» Your objective
All of the data below should be copied exactly as it stands.

[Stored items]

■ ■ ■ ■

Simulation summary

DFT (PBEsol) run on InPS2Se2 (C2) finished: hole mass (harmonic mean over directions) = 0.640 m_e, shear modulus (Hill average) = 11.46 GPa, Young's modulus (Hill average) = 28.91 GPa, Poisson's ratio (Hill average) = 0.261, longitudinal speed of sound in a polycrystal = 2.985 km/s
r2SCAN meta-GGA run on tetragonal Cd2ZnBeSe4 (P-42m) finished: hole mass (harmonic mean over directions) = 0.330 m_e, highest zone-centre vibration of the computed cell = 421.3 cm⁻¹
LAK run on monoclinic ordered AgInSe0.5Te1.5 (C2) finished: hole mass (harmonic mean over directions) = 0.208 m_e
r²SCAN+D3(BJ) run on rhombohedral ordered AsSbS1.5Se1.5 (R3m) finished: hole mass (harmonic mean over directions) = 0.572 m_e
MGGAC run on trigonal MgSrAsH (P3m1) finished: hole mass (harmonic mean over directions) = 0.531 m_e
mTASK run on Sc2InAlN4 (Cmmm) finished: hole mass (harmonic mean over directions) = 0.367 m_e
r2SCAN meta-GGA run on monoclinic Sn4CaSe3S2 (Cm) (remark: doubtful) finished: hole mass (harmonic mean over directions) = 0.270 m_e
r²SCAN+rVV10 run on cubic TeSnO4 (P2_13) (remark: doubtful) finished: hole mass (harmonic mean over directions) = 3.517 m_e
DFT-LDA run on GaAlSe2 (P-6m2) finished: hole mass (harmonic mean over directions) = 0.287 m_e, shear modulus (Hill average) = 19.23 GPa, Young's modulus (Hill average) = 47.94 GPa, elastic constant C11 = 99.64 GPa, elastic constant C12 = 27.83 GPa
r2SCAN meta-GGA run on tetragonal ordered AgGa0.5Al0.5S2 (I-4) finished: hole mass (harmonic mean over directions) = 0.760 m_e, shear modulus (Hill average) = 20.62 GPa, Young's modulus (Hill average) = 56.33 GPa, elastic constant C11 = 92.10 GPa, elastic constant C12 = 60.89 GPa
optB88-vdW run on monoclinic Cd4BeMgSe2Te4 (C2) finished: hole mass (harmonic mean over directions) = 0.225 m_e
TASK run on monoclinic MgCd5S4TeSe (Pm) finished: hole mass (harmonic mean over directions) = 0.538 m_e
r2SCAN meta-GGA run on monoclinic ordered Ba0.5Sr0.25Ca0.25Se (P2/m) finished: hole mass (harmonic mean over directions) = 0.533 m_e
r²SCAN+rVV10 run on monoclinic Ge6SeS5 (Cm) (remark: doubtful: the gap is so narrow that the bands may be inverted) finished: hole mass (harmonic mean over directions) = 0.639 m_e
DFT (PBEsol) run on orthorhombic NaYSTe (Cmmm) finished: hole mass (harmonic mean over directions) = 0.286 m_e, shear modulus (Hill average) = 31.72 GPa, Young's modulus (Hill average) = 79.38 GPa, highest zone-centre vibration of the computed cell = 287.1 cm⁻¹, Poisson's ratio (Hill average) = 0.251, longitudinal speed of sound in a polycrystal = 4.663 km/s
DFT (PBEsol) run on orthorhombic ordered K0.5Rb0.5NaCdTe2 (C222) finished: hole mass (harmonic mean over directions) = 0.298 m_e, shear modulus (Hill average) = 7.01 GPa, Young's modulus (Hill average) = 18.68 GPa, highest zone-centre vibration of the computed cell = 216.6 cm⁻¹, energy of mixing from RbNaCdTe2 and KNaCdTe2 in the I-4m2 structure = 0.469 meV/atom, Poisson's ratio (Hill average) = 0.333
DFT-LDA run on rhombohedral ZnCa4Se5 (R-3m) finished: hole mass (harmonic mean over directions) = 0.378 m_e
r2SCAN meta-GGA run on triclinic ordered SbTeSe0.5S0.5 (P-1) (remark: doubtful: this method may have relaxed the cell to another structure than the given one) finished: hole mass (harmonic mean over directions) = 0.678 m_e, shear modulus (Hill average) = 5.38 GPa, Young's modulus (Hill average) = 13.85 GPa, highest zone-centre vibration of the computed cell = 341.1 cm⁻¹
r2SCAN meta-GGA run on tetragonal HfRb2FBr5 (I4mm) (remark: doubtful) finished: hole mass (harmonic mean over directions) = 1.036 m_e
r2SCAN meta-GGA run on Cu2SOH2 (Pmn21) (remark: doubtful) finished: hole mass (harmonic mean over directions) = 1.051 m_e
r2SCAN meta-GGA run on CdAt3 (C2) finished: hole mass (harmonic mean over directions) = 1.221 m_e, shear modulus (Hill average) = 3.49 GPa, Young's modulus (Hill average) = 8.69 GPa, Poisson's ratio (Hill average) = 0.244, longitudinal speed of sound in a polycrystal = 1.274 km/s
DFT-LDA run on monoclinic AcLaLi4Cs2As4 (C2/m) finished: hole mass (harmonic mean over directions) = 0.353 m_e
DFT (PBEsol) run on CsNbCl6 (R-3m) (remark: doubtful) finished: hole mass (harmonic mean over directions) = 2.077 m_e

■ ■ ■ ■

» Response box
Simulation summary

DFT (PBEsol) run on InPS2Se2 (C2) finished: hole mass (harmonic mean over directions) = 0.640 m_e, shear modulus (Hill average) = 11.46 GPa, Young's modulus (Hill average) = 28.91 GPa, Poisson's ratio (Hill average) = 0.261, longitudinal speed of sound in a polycrystal = 2.985 km/s
r2SCAN meta-GGA run on tetragonal Cd2ZnBeSe4 (P-42m) finished: hole mass (harmonic mean over directions) = 0.330 m_e, highest zone-centre vibration of the computed cell = 421.3 cm⁻¹
LAK run on monoclinic ordered AgInSe0.5Te1.5 (C2) finished: hole mass (harmonic mean over directions) = 0.208 m_e
r²SCAN+D3(BJ) run on rhombohedral ordered AsSbS1.5Se1.5 (R3m) finished: hole mass (harmonic mean over directions) = 0.572 m_e
MGGAC run on trigonal MgSrAsH (P3m1) finished: hole mass (harmonic mean over directions) = 0.531 m_e
mTASK run on Sc2InAlN4 (Cmmm) finished: hole mass (harmonic mean over directions) = 0.367 m_e
r2SCAN meta-GGA run on monoclinic Sn4CaSe3S2 (Cm) (remark: doubtful) finished: hole mass (harmonic mean over directions) = 0.270 m_e
r²SCAN+rVV10 run on cubic TeSnO4 (P2_13) (remark: doubtful) finished: hole mass (harmonic mean over directions) = 3.517 m_e
DFT-LDA run on GaAlSe2 (P-6m2) finished: hole mass (harmonic mean over directions) = 0.287 m_e, shear modulus (Hill average) = 19.23 GPa, Young's modulus (Hill average) = 47.94 GPa, elastic constant C11 = 99.64 GPa, elastic constant C12 = 27.83 GPa
r2SCAN meta-GGA run on tetragonal ordered AgGa0.5Al0.5S2 (I-4) finished: hole mass (harmonic mean over directions) = 0.760 m_e, shear modulus (Hill average) = 20.62 GPa, Young's modulus (Hill average) = 56.33 GPa, elastic constant C11 = 92.10 GPa, elastic constant C12 = 60.89 GPa
optB88-vdW run on monoclinic Cd4BeMgSe2Te4 (C2) finished: hole mass (harmonic mean over directions) = 0.225 m_e
TASK run on monoclinic MgCd5S4TeSe (Pm) finished: hole mass (harmonic mean over directions) = 0.538 m_e
r2SCAN meta-GGA run on monoclinic ordered Ba0.5Sr0.25Ca0.25Se (P2/m) finished: hole mass (harmonic mean over directions) = 0.533 m_e
r²SCAN+rVV10 run on monoclinic Ge6SeS5 (Cm) (remark: doubtful: the gap is so narrow that the bands may be inverted) finished: hole mass (harmonic mean over directions) = 0.639 m_e
DFT (PBEsol) run on orthorhombic NaYSTe (Cmmm) finished: hole mass (harmonic mean over directions) = 0.286 m_e, shear modulus (Hill average) = 31.72 GPa, Young's modulus (Hill average) = 79.38 GPa, highest zone-centre vibration of the computed cell = 287.1 cm⁻¹, Poisson's ratio (Hill average) = 0.251, longitudinal speed of sound in a polycrystal = 4.663 km/s
DFT (PBEsol) run on orthorhombic ordered K0.5Rb0.5NaCdTe2 (C222) finished: hole mass (harmonic mean over directions) = 0.298 m_e, shear modulus (Hill average) = 7.01 GPa, Young's modulus (Hill average) = 18.68 GPa, highest zone-centre vibration of the computed cell = 216.6 cm⁻¹, energy of mixing from RbNaCdTe2 and KNaCdTe2 in the I-4m2 structure = 0.469 meV/atom, Poisson's ratio (Hill average) = 0.333
DFT-LDA run on rhombohedral ZnCa4Se5 (R-3m) finished: hole mass (harmonic mean over directions) = 0.378 m_e
r2SCAN meta-GGA run on triclinic ordered SbTeSe0.5S0.5 (P-1) (remark: doubtful: this method may have relaxed the cell to another structure than the given one) finished: hole mass (harmonic mean over directions) = 0.678 m_e, shear modulus (Hill average) = 5.38 GPa, Young's modulus (Hill average) = 13.85 GPa, highest zone-centre vibration of the computed cell = 341.1 cm⁻¹
r2SCAN meta-GGA run on tetragonal HfRb2FBr5 (I4mm) (remark: doubtful) finished: hole mass (harmonic mean over directions) = 1.036 m_e
r2SCAN meta-GGA run on Cu2SOH2 (Pmn21) (remark: doubtful) finished: hole mass (harmonic mean over directions) = 1.051 m_e
r2SCAN meta-GGA run on CdAt3 (C2) finished: hole mass (harmonic mean over directions) = 1.221 m_e, shear modulus (Hill average) = 3.49 GPa, Young's modulus (Hill average) = 8.69 GPa, Poisson's ratio (Hill average) = 0.244, longitudinal speed of sound in a polycrystal = 1.274 km/s
DFT-LDA run on monoclinic AcLaLi4Cs2As4 (C2/m) finished: hole mass (harmonic mean over directions) = 0.353 m_e
DFT (PBEsol) run on CsNbCl6 (R-3m) (remark: doubtful) finished: hole mass (harmonic mean over directions) = 2.077 m_e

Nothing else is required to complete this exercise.